### [Assigned task]
The expected response consists solely of the lines from the line with "quartz (O₂Si), P3₂21, (Crᵢ–Mg(Si))" through the last line of the material below, copied exactly.

### [Extracted records]
*** Block opens ***

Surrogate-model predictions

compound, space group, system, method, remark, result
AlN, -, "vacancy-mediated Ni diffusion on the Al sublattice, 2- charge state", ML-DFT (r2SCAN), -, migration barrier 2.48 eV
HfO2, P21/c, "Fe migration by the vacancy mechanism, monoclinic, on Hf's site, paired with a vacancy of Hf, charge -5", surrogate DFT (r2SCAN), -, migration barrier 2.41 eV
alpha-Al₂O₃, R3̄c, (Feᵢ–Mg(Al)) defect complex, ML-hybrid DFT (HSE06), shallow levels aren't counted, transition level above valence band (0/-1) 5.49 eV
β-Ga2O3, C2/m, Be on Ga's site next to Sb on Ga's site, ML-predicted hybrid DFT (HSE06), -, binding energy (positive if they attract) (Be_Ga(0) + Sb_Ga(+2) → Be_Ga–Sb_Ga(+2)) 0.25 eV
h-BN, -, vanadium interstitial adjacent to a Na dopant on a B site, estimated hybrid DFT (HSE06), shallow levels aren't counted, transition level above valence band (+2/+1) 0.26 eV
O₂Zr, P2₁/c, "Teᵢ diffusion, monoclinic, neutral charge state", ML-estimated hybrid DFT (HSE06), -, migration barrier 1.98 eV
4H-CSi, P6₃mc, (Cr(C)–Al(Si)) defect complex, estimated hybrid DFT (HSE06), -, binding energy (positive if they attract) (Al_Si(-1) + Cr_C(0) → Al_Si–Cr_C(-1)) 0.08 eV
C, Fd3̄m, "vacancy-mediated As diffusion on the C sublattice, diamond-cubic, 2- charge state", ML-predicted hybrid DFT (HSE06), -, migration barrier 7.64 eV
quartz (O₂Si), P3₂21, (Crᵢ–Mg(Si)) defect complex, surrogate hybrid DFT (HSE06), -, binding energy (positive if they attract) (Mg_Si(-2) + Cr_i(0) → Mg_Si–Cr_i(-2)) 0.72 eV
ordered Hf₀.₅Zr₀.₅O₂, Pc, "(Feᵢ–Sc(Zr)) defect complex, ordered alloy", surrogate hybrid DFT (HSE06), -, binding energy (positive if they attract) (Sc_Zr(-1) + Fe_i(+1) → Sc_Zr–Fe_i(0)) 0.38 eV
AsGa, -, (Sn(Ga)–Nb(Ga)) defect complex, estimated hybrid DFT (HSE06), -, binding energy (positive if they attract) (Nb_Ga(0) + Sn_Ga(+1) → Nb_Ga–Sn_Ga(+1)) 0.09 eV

*** Block closes ***

### [Solved problem]
quartz (O₂Si), P3₂21, (Crᵢ–Mg(Si)) defect complex, surrogate hybrid DFT (HSE06), -, binding energy (positive if they attract) (Mg_Si(-2) + Cr_i(0) → Mg_Si–Cr_i(-2)) 0.72 eV
ordered Hf₀.₅Zr₀.₅O₂, Pc, "(Feᵢ–Sc(Zr)) defect complex, ordered alloy", surrogate hybrid DFT (HSE06), -, binding energy (positive if they attract) (Sc_Zr(-1) + Fe_i(+1) → Sc_Zr–Fe_i(0)) 0.38 eV
AsGa, -, (Sn(Ga)–Nb(Ga)) defect complex, estimated hybrid DFT (HSE06), -, binding energy (positive if they attract) (Nb_Ga(0) + Sn_Ga(+1) → Nb_Ga–Sn_Ga(+1)) 0.09 eV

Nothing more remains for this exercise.